EXERCISE
Exactly as given, transcribe each entry that follows.

Stored data entries
===
First-principles data

CH3C(CH)NH adsorbed on Al/Ni-terminated NiAl(110) by rev-vdW-DF2 => N–H bond length in the adsorbate 1.02 Å
MoO2(HBr)(NH) adsorbed on Mo/N-terminated β-Mo2N(001) by rev-vdW-DF2 (remark: some starts fell apart, so it may be short-lived) => N–H bond length in the adsorbate 1.02 Å, longest intra-adsorbate Mo-O bond length 1.88 Å
Ti(NH2)I4 on N/Ti-terminated TiN(100) by rev-vdW-DF2 => N–H bond length in the adsorbate 1.03 Å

Computed values

We ran DFT (r2SCAN) on Zn on W's site at the top of the slip by 1/2[1-11] on (110) in W [Im-3m] (remark: not checked against measurements; the reference site may not be converged) and found that its segregation energy (on the site nearest the fault plane, negative if bound) is -0.806 eV and its change in the fault energy per 1% of sites (estimated for a dilute random solution) is -36.8 mJ/m².

When gaseous 1,4-C6H4F2 (name: 1,4-difluorobenzene) is calculated with ωB97X-D3(BJ), the C-F bond length is 1.349 Å, the shortest C-C bond length is 1.383 Å, the longest C-C bond length is 1.389 Å and the C-H bond length is 1.083 Å.

When the gas-phase reaction Al(CH3)3 + Si(OCH3)(OSiH3)3 → Al(OSi(OSiH3)3)(CH3)2 + C2H6 (second reactant: a molecular model of a methoxy group; surface modeled: silica) is calculated with PW6B95-D3(BJ)//ωB97X-D3(BJ) (remark: not checked against measurements; the new group bends back onto the metal, which a surface may not allow), the reaction enthalpy at 298 K is -227.9 kJ/mol.

We ran DFT (r2SCAN) on cadmium at the Σ7 (321)[-111] symmetric tilt grain boundary in fcc aluminum (solute at its minimum-energy site, area per solute 1.19 nm²) and found that its shortest Cd-Al distance from the solute is 2.87 Å, its Bader charge of the Cd solute is -0.24 e and its Voronoi volume of the Cd solute is 20.0 Å³.

When a free-standing (111) film of 2 cation layers cut from polar orthorhombic (Pca21) HfO2 (polar axis c, with 4 H2O taken up on each face and 1 × (H⁺ taken off on the positive face and H⁺ added on the negative face) per 45 Å² cell) is calculated with r²SCAN+rVV10 (remark: not checked against measurements; the lowest empty level may be a vacuum state; some molecules are loosely bound and turn easily; sensitive to the arrangement of H; the k-mesh can miss a band edge), the electron affinity (polarization's positive face) is 1.47 eV, the electron affinity (polarization's negative face) is 0.44 eV and the calculated band gap (counting any surface states) is 4.72 eV.

When the gas-phase dissociative ionization e⁻ + SiH3(NH2) → SiH3⁺ + NH2 + 2 e⁻ is calculated with PBE0-D3(BJ)//ωB97X-D3(BJ) (remark: not checked against measurements), the thermochemical threshold energy at 0 K is 12.40 eV.

We ran DFT (r2SCAN) on a Zn atom (bonded to 4 O; 3.48 Å from the defect) at an O vacancy (charge 0; the missing O was bonded to 1 In and 2 Ga; nearest metals In at 1.4 Å, Ga at 2.0 Å, Ga at 2.5 Å, Zn at 3.5 Å and Ga at 3.5 Å) in amorphous In-Ga-Zn oxide (In:Ga:Zn = 2:3:1) (remark: such values missed their lab check; a learned potential made the glass) and found that its quadrupole coupling C_Q of ⁶⁷Zn is 27.9 MHz and its field-gradient asymmetry η is 0.43.

We ran r²SCAN+rVV10 on one Ar atom in amorphous-phase Ta₂O₅ (closest guest–host pair Ar···O at 2.48 Å, in one cell's bottleneck, bounded by a ring of 5 Ta plus 5 O and centred 1.35 Å from the nearest atom of the glass without the guest) (remark: a learned potential made the glass; bonds of the glass change) and found that its length of the hop over the barrier is 6.9 Å, its largest net move of an atom of the glass in the hop over the barrier is 0.9 Å, its barrier of that single hop from its shallower side (at coarser settings) is 2.50 eV and its barrier of that single hop from its deeper side (at coarser settings) is 3.03 eV.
===
FINAL ANSWER
First-principles data

CH3C(CH)NH adsorbed on Al/Ni-terminated NiAl(110) by rev-vdW-DF2 => N–H bond length in the adsorbate 1.02 Å
MoO2(HBr)(NH) adsorbed on Mo/N-terminated β-Mo2N(001) by rev-vdW-DF2 (remark: some starts fell apart, so it may be short-lived) => N–H bond length in the adsorbate 1.02 Å, longest intra-adsorbate Mo-O bond length 1.88 Å
Ti(NH2)I4 on N/Ti-terminated TiN(100) by rev-vdW-DF2 => N–H bond length in the adsorbate 1.03 Å

Computed values

We ran DFT (r2SCAN) on Zn on W's site at the top of the slip by 1/2[1-11] on (110) in W [Im-3m] (remark: not checked against measurements; the reference site may not be converged) and found that its segregation energy (on the site nearest the fault plane, negative if bound) is -0.806 eV and its change in the fault energy per 1% of sites (estimated for a dilute random solution) is -36.8 mJ/m².

When gaseous 1,4-C6H4F2 (name: 1,4-difluorobenzene) is calculated with ωB97X-D3(BJ), the C-F bond length is 1.349 Å, the shortest C-C bond length is 1.383 Å, the longest C-C bond length is 1.389 Å and the C-H bond length is 1.083 Å.

When the gas-phase reaction Al(CH3)3 + Si(OCH3)(OSiH3)3 → Al(OSi(OSiH3)3)(CH3)2 + C2H6 (second reactant: a molecular model of a methoxy group; surface modeled: silica) is calculated with PW6B95-D3(BJ)//ωB97X-D3(BJ) (remark: not checked against measurements; the new group bends back onto the metal, which a surface may not allow), the reaction enthalpy at 298 K is -227.9 kJ/mol.

We ran DFT (r2SCAN) on cadmium at the Σ7 (321)[-111] symmetric tilt grain boundary in fcc aluminum (solute at its minimum-energy site, area per solute 1.19 nm²) and found that its shortest Cd-Al distance from the solute is 2.87 Å, its Bader charge of the Cd solute is -0.24 e and its Voronoi volume of the Cd solute is 20.0 Å³.

When a free-standing (111) film of 2 cation layers cut from polar orthorhombic (Pca21) HfO2 (polar axis c, with 4 H2O taken up on each face and 1 × (H⁺ taken off on the positive face and H⁺ added on the negative face) per 45 Å² cell) is calculated with r²SCAN+rVV10 (remark: not checked against measurements; the lowest empty level may be a vacuum state; some molecules are loosely bound and turn easily; sensitive to the arrangement of H; the k-mesh can miss a band edge), the electron affinity (polarization's positive face) is 1.47 eV, the electron affinity (polarization's negative face) is 0.44 eV and the calculated band gap (counting any surface states) is 4.72 eV.

When the gas-phase dissociative ionization e⁻ + SiH3(NH2) → SiH3⁺ + NH2 + 2 e⁻ is calculated with PBE0-D3(BJ)//ωB97X-D3(BJ) (remark: not checked against measurements), the thermochemical threshold energy at 0 K is 12.40 eV.

We ran DFT (r2SCAN) on a Zn atom (bonded to 4 O; 3.48 Å from the defect) at an O vacancy (charge 0; the missing O was bonded to 1 In and 2 Ga; nearest metals In at 1.4 Å, Ga at 2.0 Å, Ga at 2.5 Å, Zn at 3.5 Å and Ga at 3.5 Å) in amorphous In-Ga-Zn oxide (In:Ga:Zn = 2:3:1) (remark: such values missed their lab check; a learned potential made the glass) and found that its quadrupole coupling C_Q of ⁶⁷Zn is 27.9 MHz and its field-gradient asymmetry η is 0.43.

We ran r²SCAN+rVV10 on one Ar atom in amorphous-phase Ta₂O₅ (closest guest–host pair Ar···O at 2.48 Å, in one cell's bottleneck, bounded by a ring of 5 Ta plus 5 O and centred 1.35 Å from the nearest atom of the glass without the guest) (remark: a learned potential made the glass; bonds of the glass change) and found that its length of the hop over the barrier is 6.9 Å, its largest net move of an atom of the glass in the hop over the barrier is 0.9 Å, its barrier of that single hop from its shallower side (at coarser settings) is 2.50 eV and its barrier of that single hop from its deeper side (at coarser settings) is 3.03 eV.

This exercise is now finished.